TASK GOAL:
Would you transcribe word for word every line from the one containing "A (110) slab" to the end of the data, both ends included, and leave out the rest?

EXERCISE DATA:
Within HSE06, a (10-10) slab of magnesium cadmium zinc selenide MgCdZnSe3 (space group P63mc) (10.8 Å film) is found to have a calculated E_gap of 2.50 eV.

A (110) slab of sodium gold carbide NaAuC2 (space group P4/mmm) (7.9 Å film) was studied in r2SCAN, where its calculated E_gap equals 1.69 eV.

Within HISS, the (010) surface of PdSnS (space group Pca21) (12.2 Å film) (remark: doubtful: the k-points may have missed a band edge, or a crossing of bands) is found to have a calculated E_gap of 0.31 eV.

ANSWER SPACE:
A (110) slab of sodium gold carbide NaAuC2 (space group P4/mmm) (7.9 Å film) was studied in r2SCAN, where its calculated E_gap equals 1.69 eV.

Within HISS, the (010) surface of PdSnS (space group Pca21) (12.2 Å film) (remark: doubtful: the k-points may have missed a band edge, or a crossing of bands) is found to have a calculated E_gap of 0.31 eV.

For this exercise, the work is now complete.